### Task objective
Collect from the data below each line with "random".

[Data excerpts]

compound  symmetry  case  theory  remark  result
reduced-density amorphous InGaZnO₄ (ρ = 4.75 g cm⁻³)  -  O atom (bonded to 1 Ga and 2 Zn; 3.64 Å from the defect) at interstitial H (charge -1; as a hydroxyl; nearest metals Zn at 2.5 Å, In at 2.9 Å, Ga at 3.3 Å, Ga at 3.4 Å and Zn at 3.6 Å)  r²SCAN  not checked against measurements; a learned potential made the glass; it may ionize in a larger cell; metals trap two of the electrons, and in HSE06 such forms are almost never as stable as charge +1; without the cell's charged background, about 0.2 eV higher per unit of positive charge; with the core hole its sign may differ  initial-state O 1s binding-energy shift (relative to its element's mean in the defect-free film) -0.13 eV; initial-state O 1s binding-energy shift (relative to the same atom without the defect) 0.07 eV
isolated tantalum atom on a free-standing hexagonal BN monolayer with a quadruple vacancy, formed by removing one B atom and the three atoms bonded to it  -  -  HSE06+rVV10 on r2SCAN+rVV10 geometries  the same calculation in r2SCAN+rVV10 missed its lab check  binding energy (at its deepest site, against the free atom, positive if bound) 3.83 eV; energy relative to the free atom (at the transition state for passing through) -3.81 eV; energy relative to an adatom on the pristine sheet (at its deepest site) -3.15 eV; energy relative to an adatom on the pristine sheet (at the transition state for passing through) -3.13 eV
gaseous GaCl2(dmp)  -  dmp: 3-dimethylaminopropyl  PBE0-D3(BJ)  -  Ga-Cl distance (centre to ligand) 2.169 Å; Ga-C distance (centre to ligand) 1.966 Å; Ga-N distance (centre to ligand) 2.122 Å; intrinsic atomic orbital charge on the central Ga 0.76 e; Bader charge on the central Ga 1.52 e
the gas-phase ligand exchange Rh(CH2CHCHCH2)Cp + Al(CH3)3 → Rh(CH2CHCHCH2)(CH3) + Al(CH3)2Cp  -  -  ωB97X-D3(BJ)  -  reaction entropy at 298 K and 1 bar 30.1 J/(mol K); zero-point contribution to the reaction enthalpy -2.4 kJ/mol
amorphous TiO₂ surface bearing 4.1 OH groups per nm²  -  reaction C4H12NOSi* + H2O → C4H13NOSi + OH* at a full inhibitor layer of bis(dimethylamino)dimethylsilane (bound by SiMe2(NMe2)2 + H* → SiC4H12N* + C2H7N; 2.0 per nm²), 1.46 nm² slab cell, gas phase at 10 Pa  transition-state theory on optB88-vdW//r2SCAN+rVV10  r2SCAN+rVV10 missed its lab check on layers' densities and losses; a higher saddle may lie on the way; one patch of a glass that a learned potential made; the loss may only thin the layer  log10 of the net rate per site in s⁻¹, ignoring competing reactions (150 °C) -6.1; log10 of the net rate per site in s⁻¹, ignoring competing reactions (250 °C) -4.2; log10 of the net rate per site in s⁻¹, ignoring competing reactions (350 °C) -3.5; log10 of the net rate per site in s⁻¹, ignoring competing reactions (450 °C) -3.0
Ir/Ir(111), single adatom at an A-type step with alternating Ir and Bi edge atoms  -  -  r2SCAN+rVV10  the adatom is metastable, as it's lower once it enters or rearranges the surface; the added element's arrangement is assumed  distance to the nearest Ir atom (at the step's foot) 2.48 Å; Bader charge (at the step's foot) -0.18 e; magnitude of its Hirshfeld spin moment (at the step's foot) 0.00 μB
gas-phase reaction GeCl3(StBu) → GeCl3 + StBu  -  -  a collision-limit estimate on ωB97M-V//PBE0-D3(BJ)  not checked against measurements  log10 of an upper bound on the high-pressure rate constant in s⁻¹ (200 °C) -13.2; log10 of an upper bound on the high-pressure rate constant in s⁻¹ (300 °C) -7.5; log10 of an upper bound on the high-pressure rate constant in s⁻¹ (400 °C) -3.5
Si(100)-(2×1):H with one H per dimer atom  -  reaction Mo(NMe2)4 → Mo(NMe2)3* + NMe2* (opening one of the surface's Si-Si bonds; Mo(NMe2)4 = tetrakis(dimethylamido)molybdenum), 1.18 nm² of surface per supercell  r2SCAN+rVV10  this method missed its lab check on barriers; a higher saddle may lie on the way; a structure isn't fully relaxed; an unconfirmed saddle  transition-state energy (relative to the separated reactants) 0.30 eV
SiCl₂CH₃ on CsCl-type RuSi(110) terminated by both Ru and Si  -  -  rev-vdW-DF2  -  net Bader charge on the adsorbate -0.04 e; work function change on adsorption (one adsorbate per 0.97 nm²) -0.03 eV; highest harmonic wavenumber of the adsorbate 3030 cm-1
amorphous Al2O3 on amorphous InGaZnO4  -  In atom (bonded to 5 O at 2.02 to 2.32 Å; 2.5 Å into the amorphous InGaZnO4 from the interface) in a stack  HSE06  one small model of the interface  intrinsic-atomic-orbital (IAO) charge of In (ground state) 1.25 e
SiGe:N (F-43m, N_N = 3.7×10²⁰ cm⁻³, 1.56% of Si sites)  -  non-SOC calculation, ordered alloy host at its undoped r2SCAN lattice constants, periodic neutral impurity array  TASK on r2SCAN geometries  not checked against measurements  band velocity relative to the undoped band's (corrected for the array's band folding, conduction band, at the level that one electron per dopant would reach) 0.93; spectral weight kept by the unfolded band (conduction band, at the level that one electron per dopant would reach) 87 %; share of the band on N (conduction band, at the level that one electron per dopant would reach) 2.2 %; share of the band on the replaced atom before doping (conduction band, at the level that one electron per dopant would reach) 0.7 %
gaseous WF5(NHtBu)  -  name: (tert-butylamido)pentafluorotungsten  ωB97M-V//ωB97X-D3(BJ)  -  W 5d share of the extra electron's orbital in the relaxed anion 70 %; F 2p share of the extra electron's orbital in the relaxed anion 21 %; share of the extra electron's orbital in the relaxed anion that lies outside the free atoms' occupied shells 6 %; root-mean-square radius of the extra electron's orbital in the relaxed anion 1.4 Å
Mo at the Σ11 (113)[11̄0] symmetric tilt grain boundary of fcc Cu  -  solute concentration at the boundary of 1 atom/0.85 nm²  r²SCAN  this method missed its lab check  segregation energy from a substitutional site in bulk Cu (negative if bound) (most stable site) -0.19 eV
the (-101) surface of monoclinic (P21/c) HfO2  -  with water at a chemical potential of -1.5 eV from a free molecule's energy at 0 K, lowest termination found  r2SCAN+rVV10  this method missed its lab check  surface energy 1.63 J/m²
gaseous CoOI  -  name: iodooxocobalt  CCSD(T)//ωB97X-D3(BJ)  not checked against measurements  adiabatic ionization energy (the cation is rearranged) 9.58 eV; adiabatic electron affinity 2.87 eV
Pca2₁ Hf₀.₅Zr₀.₅O₂ with 3.12% Zn on cation sites, compensated by vacancies on 1.56% of O sites  -  zero external stress, one Zr₁₆Hf₁₅ZnO₆₃ SQS supercell, one domain, index 1 for the long axis and 3 for the polar axis, pointing along P relative to fluorite  LDA  not checked against measurements  piezoelectric constant e33 -1.51 C/m²; piezoelectric constant e31 -1.15 C/m²; piezoelectric constant e32 -1.56 C/m²; piezoelectric constant e15 -0.14 C/m²; piezoelectric constant e24 0.71 C/m²
RuAl  Pm3̄m  step running parallel to [010] on Al-terminated (100) terraces, unreconstructed, one layer high, from the vicinal (301) surface with terraces 8.9 Å wide, second lowest-energy edge termination in PBEsol at midway chemical potentials, whose least coordinated atom is Al with 8 neighbours, with 0.5 fewer Al atoms per period than the crystal and its terraces would have  GGA-PBEsol  the same calculation in r2SCAN+rVV10 missed its lab check  step formation energy per period (chemical potentials midway between the pure elements' limits) 1160 meV; step formation energy per length (chemical potentials midway between the pure elements' limits) 389.7 meV/Å; step formation energy per period (Ru-rich, at pure Ru's chemical potential) 853 meV; step formation energy per period (Al-rich, at pure Al's chemical potential) 1468 meV
otherwise clean Si₀.₅Ge₀.₅(001)(2×1) of an unrelaxed epilayer lattice-locked to silicon, −2.0% biaxial strain  -  reaction Cl* + H* → HCl(g) (recombinative desorption) at neighbouring atoms of two dimers in one row (Ge-Cl and Ge-H), slab model with a 2.36 nm² lateral cell  rev-vdW-DF2//r2SCAN+rVV10  not checked against measurements; one random arrangement of the alloy  reaction energy (to the separated products) 1.43 eV; reaction energy (to the adsorbed products, before desorption) 1.02 eV; desorption energy of the gaseous product 0.41 eV
(In, Nb) co-doped SrTiO₃ perovskite (1 In and 1 Nb on Ti sites per 4 f.u.)  -  0 K clamped monodomain response, lowest-energy atomic arrangement found, zero-stress geometry in P1, axes apc ≤ bpc ≤ cpc  GGA-PBEsol  the same calculation in r2SCAN+rVV10 missed its lab check; functionals disagree on how polar it is; the cell is polar, so this may be a frozen ferroelectric's response; omits the quantum motion that keeps real SrTiO3 non-polar  lowest principal static permittivity 50.0; middle principal static permittivity 64.9; highest principal static permittivity 110
an isolated pair of neutral Sc and Cr atoms  -  lowest electronic state found, head-on collision, by centre-of-mass energy  scalar-relativistic ωB97M-V  not checked against measurements  distance of closest approach (at 1 eV) 1.770 Å; distance of closest approach (at 3 eV) 1.557 Å; distance of closest approach (at 10 eV) 1.353 Å; distance of closest approach (at 30 eV) 1.146 Å; distance of closest approach (at 100 eV) 0.902 Å; distance of closest approach (at 300 eV) 0.693 Å
the reaction CFO* → CO* + F* on Ru(0001)  -  -  harmonic transition-state theory on r2SCAN+rVV10//rev-vdW-DF2  the same calculation in rev-vdW-DF2 missed its lab check on barriers  log10 of the forward rate constant in s⁻¹ (200 °C) 10.3; log10 of the forward rate constant in s⁻¹ (300 °C) 10.7; log10 of the forward rate constant in s⁻¹ (400 °C) 11.0; log10 of the backward rate constant in s⁻¹ (300 °C, per site at unit coverages) -0.6
wurtzite AlN with Sc on 41.7% of the cation sites  -  (0001) film at +3% biaxial strain, one quasi-random Al28Sc20N48 cell  r²SCAN  not checked against measurements  longitudinal sound speed along c at open circuit 7.98 km/s
second transition state in the aqueous cleavage of the Ge-O bond of Ge(OH)3-OGe(OH)3 (a cluster model of GeO2) by HF2⁻ with NH4⁺  -  3 further explicit waters, etchant at 1 mol/L, its parts already together, associative path; at this point: H transfer  ωB97M-V/SMD//B3LYP-D4  -  Ge-O Wiberg bond order (bond to the leaving group) 0.47; intrinsic atomic orbital charge on the central Ge 1.77 e; intrinsic atomic orbital charge on the leaving O -0.86 e
CH3CH(CH3)NCH2 adsorbed on Ni/Si-terminated NiSi(010) (axes b < a < c)  -  -  RPBE//rev-vdW-DF2  the same calculation in rev-vdW-DF2 missed its lab check  adsorption energy (negative if bound) -1.35 eV; formation energy (against CH4(g), NH3(g) and H2(g)) 3.40 eV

[/Data excerpts]

### Answer to the exercise
otherwise clean Si₀.₅Ge₀.₅(001)(2×1) of an unrelaxed epilayer lattice-locked to silicon, −2.0% biaxial strain  -  reaction Cl* + H* → HCl(g) (recombinative desorption) at neighbouring atoms of two dimers in one row (Ge-Cl and Ge-H), slab model with a 2.36 nm² lateral cell  rev-vdW-DF2//r2SCAN+rVV10  not checked against measurements; one random arrangement of the alloy  reaction energy (to the separated products) 1.43 eV; reaction energy (to the adsorbed products, before desorption) 1.02 eV; desorption energy of the gaseous product 0.41 eV
wurtzite AlN with Sc on 41.7% of the cation sites  -  (0001) film at +3% biaxial strain, one quasi-random Al28Sc20N48 cell  r²SCAN  not checked against measurements  longitudinal sound speed along c at open circuit 7.98 km/s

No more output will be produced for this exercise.